# [DIRECTIONS]
Only the lines from the one containing "InGaSe2 & #187 & PBE+D3(BJ) & -0.50 \\" to the end of the records should be given again, word for word and in full.

DATA PROVIDED section start

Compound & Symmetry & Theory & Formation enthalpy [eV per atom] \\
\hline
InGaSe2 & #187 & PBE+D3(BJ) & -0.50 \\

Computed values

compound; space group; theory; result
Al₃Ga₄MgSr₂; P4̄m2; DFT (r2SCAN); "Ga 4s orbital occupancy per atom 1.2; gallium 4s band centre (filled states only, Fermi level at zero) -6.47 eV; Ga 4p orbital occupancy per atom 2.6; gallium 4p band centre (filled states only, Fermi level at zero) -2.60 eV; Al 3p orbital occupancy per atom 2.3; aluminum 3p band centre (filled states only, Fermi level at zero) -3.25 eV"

DATA PROVIDED section end

# [RESPONSE]
InGaSe2 & #187 & PBE+D3(BJ) & -0.50 \\

Computed values

compound; space group; theory; result
Al₃Ga₄MgSr₂; P4̄m2; DFT (r2SCAN); "Ga 4s orbital occupancy per atom 1.2; gallium 4s band centre (filled states only, Fermi level at zero) -6.47 eV; Ga 4p orbital occupancy per atom 2.6; gallium 4p band centre (filled states only, Fermi level at zero) -2.60 eV; Al 3p orbital occupancy per atom 2.3; aluminum 3p band centre (filled states only, Fermi level at zero) -3.25 eV"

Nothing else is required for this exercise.